> **Assignment**
In the entries that follow, the line with "average distance from Cu" opens the range and the line with "remark: without LO-TO splitting" closes it; repeat that range exactly, both lines included.
+ + + +
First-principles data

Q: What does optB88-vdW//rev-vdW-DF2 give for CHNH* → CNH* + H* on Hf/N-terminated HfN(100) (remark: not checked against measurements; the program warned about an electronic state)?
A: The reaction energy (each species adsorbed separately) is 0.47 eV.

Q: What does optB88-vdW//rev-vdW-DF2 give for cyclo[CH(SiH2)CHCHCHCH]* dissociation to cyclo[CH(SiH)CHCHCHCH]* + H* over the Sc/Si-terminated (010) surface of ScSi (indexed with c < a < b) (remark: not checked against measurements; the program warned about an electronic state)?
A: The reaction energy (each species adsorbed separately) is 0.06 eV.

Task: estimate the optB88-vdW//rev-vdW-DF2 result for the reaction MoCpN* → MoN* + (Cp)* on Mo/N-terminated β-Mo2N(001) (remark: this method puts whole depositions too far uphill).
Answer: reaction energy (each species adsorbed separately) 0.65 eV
+ + + +
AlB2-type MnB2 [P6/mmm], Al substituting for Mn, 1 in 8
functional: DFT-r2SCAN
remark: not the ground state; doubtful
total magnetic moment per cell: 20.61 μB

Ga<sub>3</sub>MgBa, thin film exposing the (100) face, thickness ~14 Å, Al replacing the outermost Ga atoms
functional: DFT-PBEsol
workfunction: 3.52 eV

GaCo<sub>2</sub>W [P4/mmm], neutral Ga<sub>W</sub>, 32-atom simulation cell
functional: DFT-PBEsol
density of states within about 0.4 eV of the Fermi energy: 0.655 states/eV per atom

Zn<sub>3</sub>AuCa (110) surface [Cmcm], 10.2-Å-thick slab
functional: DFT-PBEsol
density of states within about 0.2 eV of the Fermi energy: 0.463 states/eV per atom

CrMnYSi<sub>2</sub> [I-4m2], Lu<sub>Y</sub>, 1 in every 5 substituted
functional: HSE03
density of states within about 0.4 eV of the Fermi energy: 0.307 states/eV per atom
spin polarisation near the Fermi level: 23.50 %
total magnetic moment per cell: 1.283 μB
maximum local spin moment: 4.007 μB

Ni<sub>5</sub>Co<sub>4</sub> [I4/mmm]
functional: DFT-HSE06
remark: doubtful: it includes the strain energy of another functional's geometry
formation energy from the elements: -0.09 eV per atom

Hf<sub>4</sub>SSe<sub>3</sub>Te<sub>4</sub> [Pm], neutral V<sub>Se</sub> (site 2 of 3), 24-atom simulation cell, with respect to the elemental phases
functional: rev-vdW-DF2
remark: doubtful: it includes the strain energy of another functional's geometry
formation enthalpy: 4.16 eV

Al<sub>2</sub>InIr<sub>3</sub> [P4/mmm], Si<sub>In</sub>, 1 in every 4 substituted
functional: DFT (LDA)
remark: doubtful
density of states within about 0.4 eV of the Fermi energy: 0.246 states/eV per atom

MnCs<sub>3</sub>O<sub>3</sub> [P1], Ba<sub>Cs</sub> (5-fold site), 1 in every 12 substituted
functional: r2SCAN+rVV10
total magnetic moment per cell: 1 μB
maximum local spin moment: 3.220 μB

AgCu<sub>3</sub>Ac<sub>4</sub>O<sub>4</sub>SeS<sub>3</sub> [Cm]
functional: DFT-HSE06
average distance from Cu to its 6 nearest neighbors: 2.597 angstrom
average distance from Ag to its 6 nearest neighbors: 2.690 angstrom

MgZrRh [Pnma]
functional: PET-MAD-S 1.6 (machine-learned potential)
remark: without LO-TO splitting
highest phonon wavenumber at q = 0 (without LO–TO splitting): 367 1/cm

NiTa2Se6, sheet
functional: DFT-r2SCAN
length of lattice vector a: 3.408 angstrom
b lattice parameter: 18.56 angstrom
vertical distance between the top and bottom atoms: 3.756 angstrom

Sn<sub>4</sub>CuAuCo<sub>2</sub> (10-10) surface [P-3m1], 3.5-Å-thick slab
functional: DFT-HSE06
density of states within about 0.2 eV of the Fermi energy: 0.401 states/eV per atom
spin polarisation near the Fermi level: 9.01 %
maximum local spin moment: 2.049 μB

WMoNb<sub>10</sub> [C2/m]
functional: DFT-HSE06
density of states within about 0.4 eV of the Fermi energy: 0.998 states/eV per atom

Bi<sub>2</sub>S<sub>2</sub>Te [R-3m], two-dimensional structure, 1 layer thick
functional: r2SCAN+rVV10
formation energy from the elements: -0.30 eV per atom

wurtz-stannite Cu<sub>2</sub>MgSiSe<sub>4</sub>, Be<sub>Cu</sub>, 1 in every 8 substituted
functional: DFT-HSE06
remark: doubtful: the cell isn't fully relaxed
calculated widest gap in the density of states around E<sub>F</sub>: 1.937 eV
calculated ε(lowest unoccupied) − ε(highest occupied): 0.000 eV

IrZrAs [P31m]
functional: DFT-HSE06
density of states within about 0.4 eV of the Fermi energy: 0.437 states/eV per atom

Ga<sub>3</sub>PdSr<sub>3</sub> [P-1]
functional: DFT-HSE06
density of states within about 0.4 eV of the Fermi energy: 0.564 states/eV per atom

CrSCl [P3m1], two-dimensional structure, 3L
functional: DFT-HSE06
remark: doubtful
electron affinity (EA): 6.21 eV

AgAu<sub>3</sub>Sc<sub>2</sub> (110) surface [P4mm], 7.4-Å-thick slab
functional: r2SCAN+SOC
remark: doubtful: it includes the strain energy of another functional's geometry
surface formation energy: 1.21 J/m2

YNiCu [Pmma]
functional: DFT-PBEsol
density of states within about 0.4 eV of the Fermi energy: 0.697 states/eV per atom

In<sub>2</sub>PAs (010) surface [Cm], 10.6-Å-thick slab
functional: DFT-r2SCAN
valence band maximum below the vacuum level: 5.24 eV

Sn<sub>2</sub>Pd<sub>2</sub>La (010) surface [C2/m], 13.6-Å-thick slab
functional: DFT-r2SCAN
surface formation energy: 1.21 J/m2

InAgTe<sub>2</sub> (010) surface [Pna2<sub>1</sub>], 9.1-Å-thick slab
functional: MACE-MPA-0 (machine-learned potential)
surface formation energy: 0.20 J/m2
+ + + +
> **Finished exercise**
average distance from Cu to its 6 nearest neighbors: 2.597 angstrom
average distance from Ag to its 6 nearest neighbors: 2.690 angstrom

MgZrRh [Pnma]
functional: PET-MAD-S 1.6 (machine-learned potential)
remark: without LO-TO splitting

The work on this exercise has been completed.